**Goal of the exercise:**
Set all the entries down again, unaltered.

(Excerpts from a dataset)

————

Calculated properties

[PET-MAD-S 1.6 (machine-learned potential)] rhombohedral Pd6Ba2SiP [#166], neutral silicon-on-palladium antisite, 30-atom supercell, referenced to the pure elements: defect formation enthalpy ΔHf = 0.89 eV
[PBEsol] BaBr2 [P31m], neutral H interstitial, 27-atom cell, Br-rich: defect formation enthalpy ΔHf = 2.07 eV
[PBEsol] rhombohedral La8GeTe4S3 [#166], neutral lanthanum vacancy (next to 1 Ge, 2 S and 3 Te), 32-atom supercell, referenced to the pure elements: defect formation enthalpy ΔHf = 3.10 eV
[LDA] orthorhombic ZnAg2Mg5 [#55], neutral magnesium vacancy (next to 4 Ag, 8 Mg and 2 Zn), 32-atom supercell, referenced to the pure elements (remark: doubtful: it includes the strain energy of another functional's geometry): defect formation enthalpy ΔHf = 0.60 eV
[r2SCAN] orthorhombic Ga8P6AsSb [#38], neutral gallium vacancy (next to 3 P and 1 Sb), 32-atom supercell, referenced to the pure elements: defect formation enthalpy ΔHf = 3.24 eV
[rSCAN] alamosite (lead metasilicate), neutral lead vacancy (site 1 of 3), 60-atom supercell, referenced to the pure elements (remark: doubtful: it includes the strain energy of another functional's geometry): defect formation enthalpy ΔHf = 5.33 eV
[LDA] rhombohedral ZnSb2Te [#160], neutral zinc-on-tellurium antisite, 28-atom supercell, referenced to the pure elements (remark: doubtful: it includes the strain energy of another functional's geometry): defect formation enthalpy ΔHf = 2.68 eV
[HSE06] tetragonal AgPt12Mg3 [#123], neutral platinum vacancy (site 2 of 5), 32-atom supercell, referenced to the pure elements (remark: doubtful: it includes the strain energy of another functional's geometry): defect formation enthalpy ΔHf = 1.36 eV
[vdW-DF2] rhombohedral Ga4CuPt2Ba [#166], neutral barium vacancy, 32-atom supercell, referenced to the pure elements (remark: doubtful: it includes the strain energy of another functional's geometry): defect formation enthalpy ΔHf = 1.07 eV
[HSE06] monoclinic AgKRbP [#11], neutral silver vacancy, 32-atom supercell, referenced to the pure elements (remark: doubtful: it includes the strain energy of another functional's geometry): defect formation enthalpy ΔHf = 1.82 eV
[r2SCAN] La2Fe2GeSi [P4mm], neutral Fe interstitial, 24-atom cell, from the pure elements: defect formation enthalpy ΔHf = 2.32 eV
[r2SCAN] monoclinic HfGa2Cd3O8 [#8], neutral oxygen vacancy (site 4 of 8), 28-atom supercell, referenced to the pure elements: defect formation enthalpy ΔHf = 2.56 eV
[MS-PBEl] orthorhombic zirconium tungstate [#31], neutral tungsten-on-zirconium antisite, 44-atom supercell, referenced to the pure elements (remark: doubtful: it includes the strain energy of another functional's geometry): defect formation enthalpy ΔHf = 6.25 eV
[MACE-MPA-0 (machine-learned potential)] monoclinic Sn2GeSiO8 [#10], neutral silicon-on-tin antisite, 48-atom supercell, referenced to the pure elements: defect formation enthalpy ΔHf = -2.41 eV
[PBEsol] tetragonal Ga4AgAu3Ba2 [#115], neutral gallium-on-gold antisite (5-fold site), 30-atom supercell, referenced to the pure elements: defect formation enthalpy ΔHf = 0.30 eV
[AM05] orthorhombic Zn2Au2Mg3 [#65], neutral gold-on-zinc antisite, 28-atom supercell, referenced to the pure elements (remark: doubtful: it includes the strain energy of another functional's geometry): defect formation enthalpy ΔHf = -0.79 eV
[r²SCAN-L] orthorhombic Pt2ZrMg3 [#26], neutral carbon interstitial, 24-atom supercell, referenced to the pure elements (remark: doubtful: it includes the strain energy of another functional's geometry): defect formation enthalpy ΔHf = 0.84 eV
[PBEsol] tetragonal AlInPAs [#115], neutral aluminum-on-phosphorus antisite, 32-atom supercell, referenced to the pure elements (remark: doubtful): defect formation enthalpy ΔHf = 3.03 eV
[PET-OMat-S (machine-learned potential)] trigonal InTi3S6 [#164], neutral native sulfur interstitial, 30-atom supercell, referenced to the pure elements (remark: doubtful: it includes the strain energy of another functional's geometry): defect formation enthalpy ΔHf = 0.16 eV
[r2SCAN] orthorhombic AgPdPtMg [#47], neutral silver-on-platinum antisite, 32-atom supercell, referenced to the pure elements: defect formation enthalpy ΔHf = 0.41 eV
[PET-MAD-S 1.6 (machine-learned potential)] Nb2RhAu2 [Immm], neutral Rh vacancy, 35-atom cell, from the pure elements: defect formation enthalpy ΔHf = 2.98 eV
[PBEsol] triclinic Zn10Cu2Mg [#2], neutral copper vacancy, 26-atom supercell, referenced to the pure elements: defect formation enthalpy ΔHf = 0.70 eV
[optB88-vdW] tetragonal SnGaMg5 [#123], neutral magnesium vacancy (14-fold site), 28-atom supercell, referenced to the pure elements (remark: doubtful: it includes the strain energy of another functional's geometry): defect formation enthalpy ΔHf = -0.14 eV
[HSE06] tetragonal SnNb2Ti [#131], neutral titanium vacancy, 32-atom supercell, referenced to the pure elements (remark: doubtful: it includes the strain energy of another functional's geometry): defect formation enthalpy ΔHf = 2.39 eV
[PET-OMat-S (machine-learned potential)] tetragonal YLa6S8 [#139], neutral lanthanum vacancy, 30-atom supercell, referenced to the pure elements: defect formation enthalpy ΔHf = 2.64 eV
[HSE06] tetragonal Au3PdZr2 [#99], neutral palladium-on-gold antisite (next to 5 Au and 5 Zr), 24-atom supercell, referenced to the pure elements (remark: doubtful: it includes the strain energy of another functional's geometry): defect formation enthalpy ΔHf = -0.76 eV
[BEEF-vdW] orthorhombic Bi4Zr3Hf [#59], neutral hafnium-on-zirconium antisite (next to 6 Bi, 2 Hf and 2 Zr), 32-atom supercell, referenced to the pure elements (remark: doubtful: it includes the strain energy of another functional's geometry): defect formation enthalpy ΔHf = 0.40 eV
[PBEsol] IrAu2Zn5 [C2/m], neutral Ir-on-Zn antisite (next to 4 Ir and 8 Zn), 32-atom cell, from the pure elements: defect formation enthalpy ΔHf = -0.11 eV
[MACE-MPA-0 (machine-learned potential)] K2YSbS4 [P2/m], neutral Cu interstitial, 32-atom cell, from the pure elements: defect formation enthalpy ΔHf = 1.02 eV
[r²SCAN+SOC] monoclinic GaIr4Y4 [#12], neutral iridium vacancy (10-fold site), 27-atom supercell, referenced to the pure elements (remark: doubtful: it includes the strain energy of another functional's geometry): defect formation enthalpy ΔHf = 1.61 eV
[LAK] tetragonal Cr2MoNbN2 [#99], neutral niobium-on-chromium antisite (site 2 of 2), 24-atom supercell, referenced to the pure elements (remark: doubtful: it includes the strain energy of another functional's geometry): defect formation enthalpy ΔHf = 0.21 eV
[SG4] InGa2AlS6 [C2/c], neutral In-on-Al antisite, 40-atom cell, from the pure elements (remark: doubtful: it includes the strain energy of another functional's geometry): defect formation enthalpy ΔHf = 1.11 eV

————

**Solution for this task:**
Calculated properties

[PET-MAD-S 1.6 (machine-learned potential)] rhombohedral Pd6Ba2SiP [#166], neutral silicon-on-palladium antisite, 30-atom supercell, referenced to the pure elements: defect formation enthalpy ΔHf = 0.89 eV
[PBEsol] BaBr2 [P31m], neutral H interstitial, 27-atom cell, Br-rich: defect formation enthalpy ΔHf = 2.07 eV
[PBEsol] rhombohedral La8GeTe4S3 [#166], neutral lanthanum vacancy (next to 1 Ge, 2 S and 3 Te), 32-atom supercell, referenced to the pure elements: defect formation enthalpy ΔHf = 3.10 eV
[LDA] orthorhombic ZnAg2Mg5 [#55], neutral magnesium vacancy (next to 4 Ag, 8 Mg and 2 Zn), 32-atom supercell, referenced to the pure elements (remark: doubtful: it includes the strain energy of another functional's geometry): defect formation enthalpy ΔHf = 0.60 eV
[r2SCAN] orthorhombic Ga8P6AsSb [#38], neutral gallium vacancy (next to 3 P and 1 Sb), 32-atom supercell, referenced to the pure elements: defect formation enthalpy ΔHf = 3.24 eV
[rSCAN] alamosite (lead metasilicate), neutral lead vacancy (site 1 of 3), 60-atom supercell, referenced to the pure elements (remark: doubtful: it includes the strain energy of another functional's geometry): defect formation enthalpy ΔHf = 5.33 eV
[LDA] rhombohedral ZnSb2Te [#160], neutral zinc-on-tellurium antisite, 28-atom supercell, referenced to the pure elements (remark: doubtful: it includes the strain energy of another functional's geometry): defect formation enthalpy ΔHf = 2.68 eV
[HSE06] tetragonal AgPt12Mg3 [#123], neutral platinum vacancy (site 2 of 5), 32-atom supercell, referenced to the pure elements (remark: doubtful: it includes the strain energy of another functional's geometry): defect formation enthalpy ΔHf = 1.36 eV
[vdW-DF2] rhombohedral Ga4CuPt2Ba [#166], neutral barium vacancy, 32-atom supercell, referenced to the pure elements (remark: doubtful: it includes the strain energy of another functional's geometry): defect formation enthalpy ΔHf = 1.07 eV
[HSE06] monoclinic AgKRbP [#11], neutral silver vacancy, 32-atom supercell, referenced to the pure elements (remark: doubtful: it includes the strain energy of another functional's geometry): defect formation enthalpy ΔHf = 1.82 eV
[r2SCAN] La2Fe2GeSi [P4mm], neutral Fe interstitial, 24-atom cell, from the pure elements: defect formation enthalpy ΔHf = 2.32 eV
[r2SCAN] monoclinic HfGa2Cd3O8 [#8], neutral oxygen vacancy (site 4 of 8), 28-atom supercell, referenced to the pure elements: defect formation enthalpy ΔHf = 2.56 eV
[MS-PBEl] orthorhombic zirconium tungstate [#31], neutral tungsten-on-zirconium antisite, 44-atom supercell, referenced to the pure elements (remark: doubtful: it includes the strain energy of another functional's geometry): defect formation enthalpy ΔHf = 6.25 eV
[MACE-MPA-0 (machine-learned potential)] monoclinic Sn2GeSiO8 [#10], neutral silicon-on-tin antisite, 48-atom supercell, referenced to the pure elements: defect formation enthalpy ΔHf = -2.41 eV
[PBEsol] tetragonal Ga4AgAu3Ba2 [#115], neutral gallium-on-gold antisite (5-fold site), 30-atom supercell, referenced to the pure elements: defect formation enthalpy ΔHf = 0.30 eV
[AM05] orthorhombic Zn2Au2Mg3 [#65], neutral gold-on-zinc antisite, 28-atom supercell, referenced to the pure elements (remark: doubtful: it includes the strain energy of another functional's geometry): defect formation enthalpy ΔHf = -0.79 eV
[r²SCAN-L] orthorhombic Pt2ZrMg3 [#26], neutral carbon interstitial, 24-atom supercell, referenced to the pure elements (remark: doubtful: it includes the strain energy of another functional's geometry): defect formation enthalpy ΔHf = 0.84 eV
[PBEsol] tetragonal AlInPAs [#115], neutral aluminum-on-phosphorus antisite, 32-atom supercell, referenced to the pure elements (remark: doubtful): defect formation enthalpy ΔHf = 3.03 eV
[PET-OMat-S (machine-learned potential)] trigonal InTi3S6 [#164], neutral native sulfur interstitial, 30-atom supercell, referenced to the pure elements (remark: doubtful: it includes the strain energy of another functional's geometry): defect formation enthalpy ΔHf = 0.16 eV
[r2SCAN] orthorhombic AgPdPtMg [#47], neutral silver-on-platinum antisite, 32-atom supercell, referenced to the pure elements: defect formation enthalpy ΔHf = 0.41 eV
[PET-MAD-S 1.6 (machine-learned potential)] Nb2RhAu2 [Immm], neutral Rh vacancy, 35-atom cell, from the pure elements: defect formation enthalpy ΔHf = 2.98 eV
[PBEsol] triclinic Zn10Cu2Mg [#2], neutral copper vacancy, 26-atom supercell, referenced to the pure elements: defect formation enthalpy ΔHf = 0.70 eV
[optB88-vdW] tetragonal SnGaMg5 [#123], neutral magnesium vacancy (14-fold site), 28-atom supercell, referenced to the pure elements (remark: doubtful: it includes the strain energy of another functional's geometry): defect formation enthalpy ΔHf = -0.14 eV
[HSE06] tetragonal SnNb2Ti [#131], neutral titanium vacancy, 32-atom supercell, referenced to the pure elements (remark: doubtful: it includes the strain energy of another functional's geometry): defect formation enthalpy ΔHf = 2.39 eV
[PET-OMat-S (machine-learned potential)] tetragonal YLa6S8 [#139], neutral lanthanum vacancy, 30-atom supercell, referenced to the pure elements: defect formation enthalpy ΔHf = 2.64 eV
[HSE06] tetragonal Au3PdZr2 [#99], neutral palladium-on-gold antisite (next to 5 Au and 5 Zr), 24-atom supercell, referenced to the pure elements (remark: doubtful: it includes the strain energy of another functional's geometry): defect formation enthalpy ΔHf = -0.76 eV
[BEEF-vdW] orthorhombic Bi4Zr3Hf [#59], neutral hafnium-on-zirconium antisite (next to 6 Bi, 2 Hf and 2 Zr), 32-atom supercell, referenced to the pure elements (remark: doubtful: it includes the strain energy of another functional's geometry): defect formation enthalpy ΔHf = 0.40 eV
[PBEsol] IrAu2Zn5 [C2/m], neutral Ir-on-Zn antisite (next to 4 Ir and 8 Zn), 32-atom cell, from the pure elements: defect formation enthalpy ΔHf = -0.11 eV
[MACE-MPA-0 (machine-learned potential)] K2YSbS4 [P2/m], neutral Cu interstitial, 32-atom cell, from the pure elements: defect formation enthalpy ΔHf = 1.02 eV
[r²SCAN+SOC] monoclinic GaIr4Y4 [#12], neutral iridium vacancy (10-fold site), 27-atom supercell, referenced to the pure elements (remark: doubtful: it includes the strain energy of another functional's geometry): defect formation enthalpy ΔHf = 1.61 eV
[LAK] tetragonal Cr2MoNbN2 [#99], neutral niobium-on-chromium antisite (site 2 of 2), 24-atom supercell, referenced to the pure elements (remark: doubtful: it includes the strain energy of another functional's geometry): defect formation enthalpy ΔHf = 0.21 eV
[SG4] InGa2AlS6 [C2/c], neutral In-on-Al antisite, 40-atom cell, from the pure elements (remark: doubtful: it includes the strain energy of another functional's geometry): defect formation enthalpy ΔHf = 1.11 eV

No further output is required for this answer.